■ Required work
Reproduce, exactly, the lines of the material below from the line containing "Be -2.872 -2.164 -7.008" through the line containing "N -0.4 2.166 -5.28", with both end lines included and nothing else.

[Data for this exercise Boundary: Start]

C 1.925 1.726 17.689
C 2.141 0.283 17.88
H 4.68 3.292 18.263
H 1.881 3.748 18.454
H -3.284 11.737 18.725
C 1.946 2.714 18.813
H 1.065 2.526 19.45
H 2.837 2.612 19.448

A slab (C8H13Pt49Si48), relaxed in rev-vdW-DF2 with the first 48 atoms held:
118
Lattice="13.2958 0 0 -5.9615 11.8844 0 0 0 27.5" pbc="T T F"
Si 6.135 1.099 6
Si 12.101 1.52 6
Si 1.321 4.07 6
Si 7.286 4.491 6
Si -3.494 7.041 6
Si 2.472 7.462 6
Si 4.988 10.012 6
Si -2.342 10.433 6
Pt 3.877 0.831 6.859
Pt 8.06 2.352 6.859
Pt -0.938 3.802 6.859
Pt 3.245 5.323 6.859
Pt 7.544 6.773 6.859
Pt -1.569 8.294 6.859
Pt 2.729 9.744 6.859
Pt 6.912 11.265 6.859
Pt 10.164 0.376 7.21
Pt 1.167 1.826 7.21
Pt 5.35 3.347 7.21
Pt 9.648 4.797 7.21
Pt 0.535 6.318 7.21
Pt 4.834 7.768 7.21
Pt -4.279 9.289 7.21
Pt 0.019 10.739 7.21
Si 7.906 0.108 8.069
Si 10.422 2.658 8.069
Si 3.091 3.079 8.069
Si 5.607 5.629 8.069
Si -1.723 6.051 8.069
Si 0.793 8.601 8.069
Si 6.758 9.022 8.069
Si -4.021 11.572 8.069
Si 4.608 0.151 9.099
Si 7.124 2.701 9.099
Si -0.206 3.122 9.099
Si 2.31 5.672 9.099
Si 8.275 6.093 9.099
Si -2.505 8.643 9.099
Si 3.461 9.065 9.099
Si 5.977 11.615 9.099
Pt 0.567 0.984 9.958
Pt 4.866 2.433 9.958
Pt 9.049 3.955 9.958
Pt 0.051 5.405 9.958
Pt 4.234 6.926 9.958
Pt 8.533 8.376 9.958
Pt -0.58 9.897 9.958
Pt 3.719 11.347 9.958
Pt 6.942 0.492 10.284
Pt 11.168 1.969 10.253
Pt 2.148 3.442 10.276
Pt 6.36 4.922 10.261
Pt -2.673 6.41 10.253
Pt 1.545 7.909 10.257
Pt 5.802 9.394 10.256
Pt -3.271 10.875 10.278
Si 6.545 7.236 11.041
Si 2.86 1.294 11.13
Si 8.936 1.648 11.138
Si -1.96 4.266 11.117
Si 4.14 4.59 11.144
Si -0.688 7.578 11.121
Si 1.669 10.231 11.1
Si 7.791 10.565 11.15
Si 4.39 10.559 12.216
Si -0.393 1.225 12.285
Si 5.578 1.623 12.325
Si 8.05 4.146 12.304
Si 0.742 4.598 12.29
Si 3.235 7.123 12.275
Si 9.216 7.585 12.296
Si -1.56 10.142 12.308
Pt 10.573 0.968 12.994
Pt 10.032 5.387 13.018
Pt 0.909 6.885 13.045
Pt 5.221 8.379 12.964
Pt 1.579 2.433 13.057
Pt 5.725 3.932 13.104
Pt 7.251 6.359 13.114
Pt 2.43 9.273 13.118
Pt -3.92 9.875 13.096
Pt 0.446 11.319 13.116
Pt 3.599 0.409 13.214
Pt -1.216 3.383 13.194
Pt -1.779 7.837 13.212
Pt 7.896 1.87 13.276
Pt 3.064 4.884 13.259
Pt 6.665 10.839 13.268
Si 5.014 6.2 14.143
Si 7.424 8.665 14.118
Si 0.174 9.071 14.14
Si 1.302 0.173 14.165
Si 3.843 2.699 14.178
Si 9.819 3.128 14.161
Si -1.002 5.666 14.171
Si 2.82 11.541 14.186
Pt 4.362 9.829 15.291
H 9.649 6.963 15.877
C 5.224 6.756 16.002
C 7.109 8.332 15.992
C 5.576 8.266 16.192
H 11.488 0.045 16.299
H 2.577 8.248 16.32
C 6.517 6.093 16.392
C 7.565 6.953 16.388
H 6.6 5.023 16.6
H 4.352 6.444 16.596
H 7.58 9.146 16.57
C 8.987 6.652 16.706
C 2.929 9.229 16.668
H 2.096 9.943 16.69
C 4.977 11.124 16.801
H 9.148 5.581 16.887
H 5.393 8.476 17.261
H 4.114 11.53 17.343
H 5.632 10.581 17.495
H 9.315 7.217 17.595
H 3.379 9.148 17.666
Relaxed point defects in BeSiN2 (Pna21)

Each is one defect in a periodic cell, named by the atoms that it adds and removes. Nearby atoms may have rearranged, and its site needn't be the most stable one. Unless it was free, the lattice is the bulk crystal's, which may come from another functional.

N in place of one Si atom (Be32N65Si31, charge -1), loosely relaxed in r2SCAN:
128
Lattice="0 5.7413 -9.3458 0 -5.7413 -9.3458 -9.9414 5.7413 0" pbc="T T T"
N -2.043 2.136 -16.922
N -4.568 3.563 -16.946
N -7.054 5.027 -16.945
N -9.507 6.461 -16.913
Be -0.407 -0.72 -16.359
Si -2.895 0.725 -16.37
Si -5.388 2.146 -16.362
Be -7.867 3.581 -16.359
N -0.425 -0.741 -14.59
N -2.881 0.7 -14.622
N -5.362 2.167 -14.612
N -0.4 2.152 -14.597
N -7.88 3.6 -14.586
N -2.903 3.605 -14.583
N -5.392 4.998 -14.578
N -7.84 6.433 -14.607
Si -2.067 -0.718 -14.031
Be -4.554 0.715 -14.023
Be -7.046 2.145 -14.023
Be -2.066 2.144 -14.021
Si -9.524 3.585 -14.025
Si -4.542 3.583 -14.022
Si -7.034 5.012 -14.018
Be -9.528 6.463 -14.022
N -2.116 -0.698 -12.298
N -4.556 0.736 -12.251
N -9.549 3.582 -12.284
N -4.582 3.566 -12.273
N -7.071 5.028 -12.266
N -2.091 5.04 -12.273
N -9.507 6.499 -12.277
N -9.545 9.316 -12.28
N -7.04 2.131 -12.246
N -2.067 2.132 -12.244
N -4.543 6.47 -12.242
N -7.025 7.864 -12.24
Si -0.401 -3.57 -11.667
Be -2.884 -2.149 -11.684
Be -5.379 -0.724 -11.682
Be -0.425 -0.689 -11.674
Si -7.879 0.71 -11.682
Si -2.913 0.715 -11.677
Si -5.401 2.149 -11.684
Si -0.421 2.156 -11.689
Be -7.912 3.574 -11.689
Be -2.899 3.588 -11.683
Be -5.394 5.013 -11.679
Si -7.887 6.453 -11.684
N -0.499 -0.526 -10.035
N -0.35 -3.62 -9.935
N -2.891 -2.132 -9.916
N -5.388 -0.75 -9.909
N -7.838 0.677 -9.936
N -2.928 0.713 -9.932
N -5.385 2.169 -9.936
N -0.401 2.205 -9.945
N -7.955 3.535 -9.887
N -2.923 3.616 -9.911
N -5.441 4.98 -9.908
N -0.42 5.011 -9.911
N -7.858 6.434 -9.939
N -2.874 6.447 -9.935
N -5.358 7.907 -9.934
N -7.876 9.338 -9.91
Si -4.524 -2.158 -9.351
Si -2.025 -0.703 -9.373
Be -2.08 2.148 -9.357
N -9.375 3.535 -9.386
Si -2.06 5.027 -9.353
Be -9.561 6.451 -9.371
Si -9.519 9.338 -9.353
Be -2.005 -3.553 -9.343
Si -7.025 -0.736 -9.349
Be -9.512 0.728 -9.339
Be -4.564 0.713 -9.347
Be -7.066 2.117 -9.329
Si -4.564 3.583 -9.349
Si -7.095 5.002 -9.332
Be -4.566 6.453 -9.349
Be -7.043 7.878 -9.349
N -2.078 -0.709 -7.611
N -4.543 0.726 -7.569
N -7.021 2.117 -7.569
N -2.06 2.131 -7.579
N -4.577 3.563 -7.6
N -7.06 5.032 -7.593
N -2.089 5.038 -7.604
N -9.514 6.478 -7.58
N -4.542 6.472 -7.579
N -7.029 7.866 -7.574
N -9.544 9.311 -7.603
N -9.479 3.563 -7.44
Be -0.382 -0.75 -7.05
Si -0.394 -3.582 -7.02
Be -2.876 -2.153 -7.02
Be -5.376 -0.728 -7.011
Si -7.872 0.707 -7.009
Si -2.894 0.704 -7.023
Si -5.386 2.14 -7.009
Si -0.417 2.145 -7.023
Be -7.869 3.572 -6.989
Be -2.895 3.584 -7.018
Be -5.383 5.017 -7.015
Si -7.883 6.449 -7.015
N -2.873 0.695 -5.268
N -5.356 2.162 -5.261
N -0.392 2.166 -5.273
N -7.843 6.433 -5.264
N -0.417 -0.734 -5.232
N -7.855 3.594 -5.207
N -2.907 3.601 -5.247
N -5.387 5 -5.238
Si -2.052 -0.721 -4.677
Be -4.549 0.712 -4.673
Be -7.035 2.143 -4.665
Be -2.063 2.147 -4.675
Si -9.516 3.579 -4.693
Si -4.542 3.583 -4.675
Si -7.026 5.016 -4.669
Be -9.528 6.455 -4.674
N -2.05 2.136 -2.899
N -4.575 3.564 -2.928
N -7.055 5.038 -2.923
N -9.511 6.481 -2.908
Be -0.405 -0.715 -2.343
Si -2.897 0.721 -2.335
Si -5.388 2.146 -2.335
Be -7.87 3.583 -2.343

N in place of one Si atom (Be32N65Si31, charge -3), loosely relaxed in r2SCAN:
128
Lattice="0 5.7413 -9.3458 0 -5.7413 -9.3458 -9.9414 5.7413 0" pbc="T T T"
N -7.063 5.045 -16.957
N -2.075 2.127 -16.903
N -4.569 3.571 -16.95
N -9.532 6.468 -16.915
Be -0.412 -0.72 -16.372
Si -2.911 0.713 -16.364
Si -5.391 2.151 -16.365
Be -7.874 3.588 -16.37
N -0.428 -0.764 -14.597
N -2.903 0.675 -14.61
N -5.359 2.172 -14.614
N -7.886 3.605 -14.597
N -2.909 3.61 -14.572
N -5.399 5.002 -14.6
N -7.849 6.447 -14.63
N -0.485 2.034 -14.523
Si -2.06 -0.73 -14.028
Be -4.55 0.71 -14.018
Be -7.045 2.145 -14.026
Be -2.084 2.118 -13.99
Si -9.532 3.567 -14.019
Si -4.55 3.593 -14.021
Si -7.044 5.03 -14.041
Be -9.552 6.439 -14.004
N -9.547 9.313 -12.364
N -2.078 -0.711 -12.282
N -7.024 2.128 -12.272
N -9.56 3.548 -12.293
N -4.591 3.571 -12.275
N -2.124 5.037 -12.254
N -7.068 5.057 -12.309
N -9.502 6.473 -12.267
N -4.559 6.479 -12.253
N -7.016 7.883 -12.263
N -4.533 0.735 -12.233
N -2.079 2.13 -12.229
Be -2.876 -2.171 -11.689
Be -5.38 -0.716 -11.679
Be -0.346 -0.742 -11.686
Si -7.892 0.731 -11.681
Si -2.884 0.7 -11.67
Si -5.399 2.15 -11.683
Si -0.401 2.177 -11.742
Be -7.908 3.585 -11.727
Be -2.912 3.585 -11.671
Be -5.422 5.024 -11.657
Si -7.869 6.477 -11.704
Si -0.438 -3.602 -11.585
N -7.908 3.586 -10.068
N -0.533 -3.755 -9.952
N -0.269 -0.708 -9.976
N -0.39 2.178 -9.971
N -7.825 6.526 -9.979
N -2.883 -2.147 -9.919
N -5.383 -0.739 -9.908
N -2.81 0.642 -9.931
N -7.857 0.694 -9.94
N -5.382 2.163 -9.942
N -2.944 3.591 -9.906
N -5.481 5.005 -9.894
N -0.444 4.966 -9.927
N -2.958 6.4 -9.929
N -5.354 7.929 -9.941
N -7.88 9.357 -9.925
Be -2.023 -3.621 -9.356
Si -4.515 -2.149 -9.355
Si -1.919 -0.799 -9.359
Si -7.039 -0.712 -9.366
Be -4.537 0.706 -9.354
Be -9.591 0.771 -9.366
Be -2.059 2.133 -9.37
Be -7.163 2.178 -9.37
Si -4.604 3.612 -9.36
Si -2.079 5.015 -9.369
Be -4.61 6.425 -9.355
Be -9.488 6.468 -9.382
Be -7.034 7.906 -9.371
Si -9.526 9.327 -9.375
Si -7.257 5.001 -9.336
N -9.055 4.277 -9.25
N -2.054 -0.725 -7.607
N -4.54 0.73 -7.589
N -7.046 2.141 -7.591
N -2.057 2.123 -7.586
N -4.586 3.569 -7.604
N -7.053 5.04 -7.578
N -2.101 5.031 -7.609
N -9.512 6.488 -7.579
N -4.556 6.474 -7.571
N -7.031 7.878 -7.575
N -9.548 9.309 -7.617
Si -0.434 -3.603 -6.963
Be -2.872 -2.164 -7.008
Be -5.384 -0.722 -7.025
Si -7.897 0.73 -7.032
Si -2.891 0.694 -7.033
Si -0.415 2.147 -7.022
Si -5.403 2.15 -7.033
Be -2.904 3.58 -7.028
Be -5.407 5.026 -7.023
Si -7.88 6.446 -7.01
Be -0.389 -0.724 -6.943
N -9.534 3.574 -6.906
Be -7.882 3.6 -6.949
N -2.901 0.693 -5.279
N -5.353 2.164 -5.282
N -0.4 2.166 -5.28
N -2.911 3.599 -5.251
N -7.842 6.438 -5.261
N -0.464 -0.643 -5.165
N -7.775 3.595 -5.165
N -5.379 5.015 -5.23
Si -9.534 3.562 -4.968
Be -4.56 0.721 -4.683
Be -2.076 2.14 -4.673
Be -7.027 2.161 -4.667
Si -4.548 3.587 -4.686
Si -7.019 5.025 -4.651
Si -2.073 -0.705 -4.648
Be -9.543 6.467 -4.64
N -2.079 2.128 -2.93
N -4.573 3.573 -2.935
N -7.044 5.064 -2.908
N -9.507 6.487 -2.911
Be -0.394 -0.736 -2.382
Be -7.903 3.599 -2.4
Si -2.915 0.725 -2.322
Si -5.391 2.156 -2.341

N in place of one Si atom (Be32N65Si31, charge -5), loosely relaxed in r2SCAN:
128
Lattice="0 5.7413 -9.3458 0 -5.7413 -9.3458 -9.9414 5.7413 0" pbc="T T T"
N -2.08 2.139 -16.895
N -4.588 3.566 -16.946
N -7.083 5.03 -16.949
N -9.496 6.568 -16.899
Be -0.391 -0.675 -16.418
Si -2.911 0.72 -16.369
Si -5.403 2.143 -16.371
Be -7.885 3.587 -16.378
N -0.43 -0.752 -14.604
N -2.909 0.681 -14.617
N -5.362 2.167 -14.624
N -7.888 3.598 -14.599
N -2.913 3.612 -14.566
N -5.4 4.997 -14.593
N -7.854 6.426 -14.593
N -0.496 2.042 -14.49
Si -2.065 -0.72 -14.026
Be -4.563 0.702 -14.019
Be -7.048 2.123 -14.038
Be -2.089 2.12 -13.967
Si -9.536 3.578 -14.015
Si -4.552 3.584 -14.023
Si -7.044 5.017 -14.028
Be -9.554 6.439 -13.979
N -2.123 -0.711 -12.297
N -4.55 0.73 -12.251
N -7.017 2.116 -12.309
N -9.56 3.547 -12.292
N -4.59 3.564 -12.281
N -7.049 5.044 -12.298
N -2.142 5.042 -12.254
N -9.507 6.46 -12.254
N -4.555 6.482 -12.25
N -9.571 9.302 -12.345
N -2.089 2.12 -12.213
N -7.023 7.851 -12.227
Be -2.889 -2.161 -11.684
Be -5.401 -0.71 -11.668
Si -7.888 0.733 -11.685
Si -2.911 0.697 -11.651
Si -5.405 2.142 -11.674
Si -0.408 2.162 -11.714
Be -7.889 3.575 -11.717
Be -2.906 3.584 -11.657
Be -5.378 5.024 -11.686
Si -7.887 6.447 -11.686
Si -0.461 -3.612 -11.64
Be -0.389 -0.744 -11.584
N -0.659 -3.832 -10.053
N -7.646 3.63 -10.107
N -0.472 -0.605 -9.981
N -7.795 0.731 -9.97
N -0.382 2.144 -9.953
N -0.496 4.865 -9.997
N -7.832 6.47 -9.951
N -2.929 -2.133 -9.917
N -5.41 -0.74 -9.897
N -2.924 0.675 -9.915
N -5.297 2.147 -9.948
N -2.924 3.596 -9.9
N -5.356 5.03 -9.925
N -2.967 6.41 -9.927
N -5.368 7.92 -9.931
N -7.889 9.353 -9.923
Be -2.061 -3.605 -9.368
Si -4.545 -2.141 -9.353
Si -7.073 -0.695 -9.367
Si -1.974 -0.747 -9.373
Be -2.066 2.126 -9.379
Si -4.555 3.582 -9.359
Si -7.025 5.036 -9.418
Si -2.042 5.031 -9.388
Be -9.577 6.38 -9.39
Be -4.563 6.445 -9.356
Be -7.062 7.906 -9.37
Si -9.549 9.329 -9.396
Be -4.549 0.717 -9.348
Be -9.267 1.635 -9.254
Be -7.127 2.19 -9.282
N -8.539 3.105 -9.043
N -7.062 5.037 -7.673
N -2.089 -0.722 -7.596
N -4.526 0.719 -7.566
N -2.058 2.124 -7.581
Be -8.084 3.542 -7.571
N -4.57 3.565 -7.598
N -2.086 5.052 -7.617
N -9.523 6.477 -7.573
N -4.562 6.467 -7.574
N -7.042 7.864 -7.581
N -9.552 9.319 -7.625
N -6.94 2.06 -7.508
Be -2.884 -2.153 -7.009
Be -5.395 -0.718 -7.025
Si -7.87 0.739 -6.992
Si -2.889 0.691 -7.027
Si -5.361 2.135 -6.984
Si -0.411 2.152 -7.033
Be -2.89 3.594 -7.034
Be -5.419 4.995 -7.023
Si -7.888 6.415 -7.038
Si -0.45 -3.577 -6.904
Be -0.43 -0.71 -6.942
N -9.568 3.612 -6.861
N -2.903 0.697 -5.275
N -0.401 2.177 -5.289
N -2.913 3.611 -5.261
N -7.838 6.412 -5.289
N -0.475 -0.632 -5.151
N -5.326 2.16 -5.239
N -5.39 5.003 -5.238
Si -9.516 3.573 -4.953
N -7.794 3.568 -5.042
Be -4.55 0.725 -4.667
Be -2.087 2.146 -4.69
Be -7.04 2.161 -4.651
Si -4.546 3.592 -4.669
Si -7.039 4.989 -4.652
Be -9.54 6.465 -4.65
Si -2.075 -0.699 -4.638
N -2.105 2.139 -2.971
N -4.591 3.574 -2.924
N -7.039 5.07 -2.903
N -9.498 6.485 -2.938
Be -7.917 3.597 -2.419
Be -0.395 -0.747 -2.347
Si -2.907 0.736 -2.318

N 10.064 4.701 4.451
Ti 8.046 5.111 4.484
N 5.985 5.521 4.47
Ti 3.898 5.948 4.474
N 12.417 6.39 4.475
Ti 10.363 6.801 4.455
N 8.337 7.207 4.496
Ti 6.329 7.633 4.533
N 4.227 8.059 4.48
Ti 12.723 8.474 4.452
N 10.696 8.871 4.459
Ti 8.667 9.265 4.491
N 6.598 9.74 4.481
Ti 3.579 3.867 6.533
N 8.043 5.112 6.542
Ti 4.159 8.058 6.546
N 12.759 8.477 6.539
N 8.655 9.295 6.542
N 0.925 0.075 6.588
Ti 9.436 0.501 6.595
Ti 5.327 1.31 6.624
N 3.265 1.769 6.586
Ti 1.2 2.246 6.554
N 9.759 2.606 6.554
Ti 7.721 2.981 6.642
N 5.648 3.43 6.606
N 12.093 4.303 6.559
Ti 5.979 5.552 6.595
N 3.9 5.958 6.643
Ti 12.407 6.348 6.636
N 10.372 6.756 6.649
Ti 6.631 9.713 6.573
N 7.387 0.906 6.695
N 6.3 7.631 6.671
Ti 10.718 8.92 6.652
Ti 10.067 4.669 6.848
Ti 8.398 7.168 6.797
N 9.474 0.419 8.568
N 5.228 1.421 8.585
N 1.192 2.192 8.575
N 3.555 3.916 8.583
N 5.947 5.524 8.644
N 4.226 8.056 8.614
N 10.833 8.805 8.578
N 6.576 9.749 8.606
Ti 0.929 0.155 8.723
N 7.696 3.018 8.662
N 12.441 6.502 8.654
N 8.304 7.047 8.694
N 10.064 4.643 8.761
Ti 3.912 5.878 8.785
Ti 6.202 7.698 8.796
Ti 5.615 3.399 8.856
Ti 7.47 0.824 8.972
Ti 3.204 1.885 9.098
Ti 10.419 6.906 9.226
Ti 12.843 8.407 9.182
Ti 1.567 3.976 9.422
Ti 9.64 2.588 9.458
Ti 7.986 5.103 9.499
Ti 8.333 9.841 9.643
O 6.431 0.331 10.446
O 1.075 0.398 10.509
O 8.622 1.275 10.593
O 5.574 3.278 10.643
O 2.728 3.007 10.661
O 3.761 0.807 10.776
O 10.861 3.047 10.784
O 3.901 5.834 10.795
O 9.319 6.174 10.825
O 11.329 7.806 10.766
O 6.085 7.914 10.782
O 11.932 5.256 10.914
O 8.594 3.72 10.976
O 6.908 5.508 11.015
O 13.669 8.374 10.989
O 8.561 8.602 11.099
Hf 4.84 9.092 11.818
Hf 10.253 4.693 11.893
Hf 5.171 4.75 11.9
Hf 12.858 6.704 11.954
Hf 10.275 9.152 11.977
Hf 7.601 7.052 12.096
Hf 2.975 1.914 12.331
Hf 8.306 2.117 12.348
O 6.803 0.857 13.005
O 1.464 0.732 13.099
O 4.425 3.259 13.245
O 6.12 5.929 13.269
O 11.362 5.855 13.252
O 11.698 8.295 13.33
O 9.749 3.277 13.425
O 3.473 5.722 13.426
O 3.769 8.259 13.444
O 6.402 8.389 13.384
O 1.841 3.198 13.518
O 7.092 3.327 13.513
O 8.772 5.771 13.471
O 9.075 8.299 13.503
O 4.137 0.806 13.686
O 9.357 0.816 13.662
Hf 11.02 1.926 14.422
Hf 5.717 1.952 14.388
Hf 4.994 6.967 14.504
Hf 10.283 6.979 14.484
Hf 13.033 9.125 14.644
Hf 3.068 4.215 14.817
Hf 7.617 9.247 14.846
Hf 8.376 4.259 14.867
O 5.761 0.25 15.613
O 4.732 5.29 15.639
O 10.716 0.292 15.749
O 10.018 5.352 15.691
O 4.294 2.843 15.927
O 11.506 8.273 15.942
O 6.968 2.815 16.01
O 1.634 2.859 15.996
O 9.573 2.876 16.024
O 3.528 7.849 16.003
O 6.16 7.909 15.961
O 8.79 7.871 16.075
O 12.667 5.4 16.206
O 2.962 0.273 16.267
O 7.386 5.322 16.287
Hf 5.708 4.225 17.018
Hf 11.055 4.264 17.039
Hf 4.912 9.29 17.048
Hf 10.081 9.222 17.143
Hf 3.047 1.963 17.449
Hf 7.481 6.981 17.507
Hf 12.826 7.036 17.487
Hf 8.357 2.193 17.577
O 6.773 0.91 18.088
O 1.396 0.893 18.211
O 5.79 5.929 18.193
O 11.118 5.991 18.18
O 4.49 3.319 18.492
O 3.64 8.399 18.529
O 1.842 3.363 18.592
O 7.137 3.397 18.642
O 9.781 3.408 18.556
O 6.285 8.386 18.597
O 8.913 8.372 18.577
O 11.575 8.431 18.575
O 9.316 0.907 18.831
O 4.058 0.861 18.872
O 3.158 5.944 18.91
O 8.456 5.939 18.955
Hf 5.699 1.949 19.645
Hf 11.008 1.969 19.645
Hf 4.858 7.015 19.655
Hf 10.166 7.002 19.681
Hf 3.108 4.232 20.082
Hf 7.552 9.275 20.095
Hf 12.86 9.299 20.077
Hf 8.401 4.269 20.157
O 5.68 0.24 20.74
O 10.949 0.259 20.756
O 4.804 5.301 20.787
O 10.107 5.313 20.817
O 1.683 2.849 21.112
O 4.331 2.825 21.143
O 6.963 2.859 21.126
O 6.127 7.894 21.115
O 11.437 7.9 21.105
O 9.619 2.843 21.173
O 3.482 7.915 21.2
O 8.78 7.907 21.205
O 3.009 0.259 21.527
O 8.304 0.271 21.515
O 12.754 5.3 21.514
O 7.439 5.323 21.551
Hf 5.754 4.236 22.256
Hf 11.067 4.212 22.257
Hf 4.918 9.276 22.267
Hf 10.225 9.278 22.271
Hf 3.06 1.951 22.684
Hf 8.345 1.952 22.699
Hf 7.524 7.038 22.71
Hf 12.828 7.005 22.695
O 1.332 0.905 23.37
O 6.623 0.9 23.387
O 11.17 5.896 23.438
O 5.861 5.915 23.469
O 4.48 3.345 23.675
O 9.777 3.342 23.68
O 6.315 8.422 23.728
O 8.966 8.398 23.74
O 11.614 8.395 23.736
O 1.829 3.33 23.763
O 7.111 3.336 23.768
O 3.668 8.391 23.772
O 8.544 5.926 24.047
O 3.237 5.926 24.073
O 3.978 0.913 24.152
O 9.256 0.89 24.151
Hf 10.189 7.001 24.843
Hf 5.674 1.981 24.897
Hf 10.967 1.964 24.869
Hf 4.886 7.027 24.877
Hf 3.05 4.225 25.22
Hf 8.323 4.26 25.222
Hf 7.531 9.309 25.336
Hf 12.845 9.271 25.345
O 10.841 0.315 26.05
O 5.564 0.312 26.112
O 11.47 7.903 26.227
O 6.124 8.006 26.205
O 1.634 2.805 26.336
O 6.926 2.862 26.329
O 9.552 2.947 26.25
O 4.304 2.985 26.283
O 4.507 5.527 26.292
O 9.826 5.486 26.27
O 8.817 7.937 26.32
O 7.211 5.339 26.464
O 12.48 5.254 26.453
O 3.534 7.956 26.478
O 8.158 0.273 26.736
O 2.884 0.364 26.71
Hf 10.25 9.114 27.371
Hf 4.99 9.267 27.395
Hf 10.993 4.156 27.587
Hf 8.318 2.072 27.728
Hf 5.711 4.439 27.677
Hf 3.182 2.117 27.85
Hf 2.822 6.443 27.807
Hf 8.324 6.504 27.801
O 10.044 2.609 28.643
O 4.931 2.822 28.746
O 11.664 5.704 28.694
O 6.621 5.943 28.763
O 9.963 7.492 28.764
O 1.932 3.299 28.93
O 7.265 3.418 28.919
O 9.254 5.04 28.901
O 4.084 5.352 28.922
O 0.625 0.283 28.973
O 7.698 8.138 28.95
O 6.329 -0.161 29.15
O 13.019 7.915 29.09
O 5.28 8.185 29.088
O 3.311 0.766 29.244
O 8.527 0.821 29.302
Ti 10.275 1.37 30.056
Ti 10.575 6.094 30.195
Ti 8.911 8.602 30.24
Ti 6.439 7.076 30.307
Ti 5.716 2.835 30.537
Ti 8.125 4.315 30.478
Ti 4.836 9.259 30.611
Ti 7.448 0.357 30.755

[Data for this exercise Boundary: End]

■ Answer to the problem
Be -2.872 -2.164 -7.008
Be -5.384 -0.722 -7.025
Si -7.897 0.73 -7.032
Si -2.891 0.694 -7.033
Si -0.415 2.147 -7.022
Si -5.403 2.15 -7.033
Be -2.904 3.58 -7.028
Be -5.407 5.026 -7.023
Si -7.88 6.446 -7.01
Be -0.389 -0.724 -6.943
N -9.534 3.574 -6.906
Be -7.882 3.6 -6.949
N -2.901 0.693 -5.279
N -5.353 2.164 -5.282
N -0.4 2.166 -5.28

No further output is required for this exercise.